- [ABOUT THIS TASK] The entries below contain a line with "CsCl-type cobalt monoaluminide" and a line with "Mg2 O3 Zn1 (#71)". Quote exactly those two lines and all lines between them.

□ □ □ □ □

Mg2LuAg (F-43m) by SevenNet-l3i5 (machine-learned potential) -> polycrystalline longitudinal elastic wave velocity v_l 3.532 km s⁻¹, polycrystalline shear wave velocity 1.782 km s⁻¹, θ_D^el 213.0 K
C1 N3 Ti3 W1 (#123) by optB88-vdW -> near-Fermi-level density of states (DOS, window half-width ≈ 0.2 eV) 0.457 states/eV per atom
Ge3 Pb4 Si3 (#44) by PBEsol -> V/N 28 Å^3/atom
Bi1 Lu2 O8 Sb1 (#5) by r2SCAN+D3(BJ)-ATM -> orientationally averaged effective hole mass (harmonic average) 3.250 m_e, mixing energy relative to LuBiO4 and LuSbO4 in the C2/c structure 7.394 meV atom⁻¹
Cd1 Hg1 Te4 Zn2 (#6) by PET-OMAD-S (machine-learned potential) -> polycrystalline shear wave velocity 1.623 km s⁻¹, θ_D^el 172.4 K
MgCu2In2S5 (Cm), +4.5% biaxial strain in the (010) plane by r2SCAN -> a 21.42 Å, unit-cell edge length b 3.832 Å, lattice parameter c 5.758 Å, mass density 3.948 g cm⁻³, average nearest-neighbor distance 2.408 Å, shortest center-to-vertex distance in the In coordination polyhedron 2.494 Å
Ga1 In1 Ti2 (#123) by HISS -> near-Fermi-level density of states (DOS, window half-width ≈ 0.2 eV) 0.423 states/eV per atom, Fermi velocity averaged over the Fermi surface 5.089 10⁵ m/s
Ba1 Ca2 O1 Sb2 Sr1 (#107) by PBEsol -> bulk modulus K 45 GPa
C1 N1 Ru1 W1 (#109) by r2SCAN+SOC -> near-Fermi-level density of states (DOS, window half-width ≈ 0.2 eV) 0.566 states/eV per atom
bismuth sulphide (Bi2S3) (#167) by rSCAN -> computed lowest direct bandgap 1.703 eV; vs expt.: Bi2S3 (Pnma): smallest direct gap 1.7 eV (electrodeposited film)
CsCl-type cobalt monoaluminide by HSE06 -> near-Fermi-level density of states (DOS, window half-width ≈ 0.4 eV) 0.248 states/eV per atom
Cd3 S1 Te2 (#44) by GW (G₀W₀@HSE06) -> computed energy gap 1.7 eV
Hf1 Os4 Pt1 (#216) by HSE06 -> softest optical mode frequency at q = 0 (negative if unstable) -79.31 cm⁻¹
AlB2-type calcium disilicide (#191), P = 2.5 GPa by WC -> near-Fermi-level density of states (DOS, window half-width ≈ 0.2 eV) 0.486 states/eV per atom, Fermi velocity averaged over the Fermi surface 6.740 10⁵ m/s
Cd1 Cu2 S1 Se3 Sn1 (#8) by r2SCAN50 -> computed energy gap 3.6 eV
Mg2 O3 Zn1 (#71) by PBEsol -> ΔE_f -1.9 eV per atom
gamma-trigermanium tetranitride (#227), [111] axis strained uniaxially by +1.5% by PBEsol+D3(BJ) -> strain energy E_s 3.416 meV atom⁻¹, uniaxial stress (tension positive) 7.728 GPa
Li1 Na2 (#63) by LDA -> V/N 29 Å^3/atom
Pt1 Se8 Zr3 (#164), P = 1.5 GPa by HSE06+D3(BJ) -> computed energy gap 0.0 eV
Al3 As2 In1 Sb2 (#160), -1.5% (0001) biaxial strain by HSE06 -> V/N 27 Å^3/atom
Li2 O6 Te1 Ti1 (#146) by PBEsol -> static dielectric constant 15
RbK3Cu4O4 (Imm2) by PBEsol -> ΔE_f -1.0 eV per atom
Nb1 Pt3 (#221), +1% (001) biaxial strain by BEEF-vdW (remark: without LO-TO splitting) -> maximum zone-center phonon frequency (no LO-TO splitting) 156 cm⁻¹
Al3 In1 Sb4 (#8) by r2SCAN+D4 -> computed energy gap 1.3 eV
Au1 Hf1 In1 Ir1 (#216) by rSCAN -> near-Fermi-level density of states (DOS, window half-width ≈ 0.2 eV) 0.516 states/eV per atom, Fermi velocity averaged over the Fermi surface 5.706 10⁵ m/s
Ag2AlSn (P4/mmm) by LDA -> near-Fermi-level density of states (DOS, window half-width ≈ 0.2 eV) 0.310 states/eV per atom, C11 132.4 GPa, C12 71.17 GPa, C13 75.22 GPa, C33 135.0 GPa, C44 -8.92 GPa
FeNiCu2 (P4mm) by LDA (remark: doubtful: it includes the strain energy of another functional's geometry) -> ΔE_f 0.1 eV per atom
L12 FePd3 (#221), +4.5% biaxial strain in (110), no Poisson relaxation by SevenNet-l3i5 (machine-learned potential) -> softest optical mode frequency at q = 0 (negative if unstable) 53.90 cm⁻¹
B2 Ni1 Y1 (#38), P = 2 GPa by r2SCAN -> V/N 13 Å^3/atom
C3 Mo4 V2 (#157) by PBEsol -> softest optical mode frequency at q = 0 (negative if unstable) 191.8 cm⁻¹, ρ_ab (phonon-limited, 300 K) 13.48 uOhm cm, phonon-limited electrical resistivity ρ_c at 300 K 9.090 uOhm cm, electron-phonon coupling strength λ 0.318, mean free path l_e of conduction electrons at 300 K 8.205 nm
Cd2 Hg2 Se5 Zn1 (#160), -1.2% (10-10) biaxial strain by LDA -> computed energy gap 0.0 eV
Ga1 Ge1 Mn1 (#129) by WC -> near-Fermi-level density of states (DOS, window half-width ≈ 0.2 eV) 0.521 states/eV per atom, spin polarisation in the vicinity of the Fermi level 16.62 %, highest spin moment of any atom 2.284 μB; vs expt.: ordered moment 1.66 μB (Cu2Sb type, for Mn, M(I) site)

□ □ □ □ □

- [EXERCISE OUTPUT]
CsCl-type cobalt monoaluminide by HSE06 -> near-Fermi-level density of states (DOS, window half-width ≈ 0.4 eV) 0.248 states/eV per atom
Cd3 S1 Te2 (#44) by GW (G₀W₀@HSE06) -> computed energy gap 1.7 eV
Hf1 Os4 Pt1 (#216) by HSE06 -> softest optical mode frequency at q = 0 (negative if unstable) -79.31 cm⁻¹
AlB2-type calcium disilicide (#191), P = 2.5 GPa by WC -> near-Fermi-level density of states (DOS, window half-width ≈ 0.2 eV) 0.486 states/eV per atom, Fermi velocity averaged over the Fermi surface 6.740 10⁵ m/s
Cd1 Cu2 S1 Se3 Sn1 (#8) by r2SCAN50 -> computed energy gap 3.6 eV
Mg2 O3 Zn1 (#71) by PBEsol -> ΔE_f -1.9 eV per atom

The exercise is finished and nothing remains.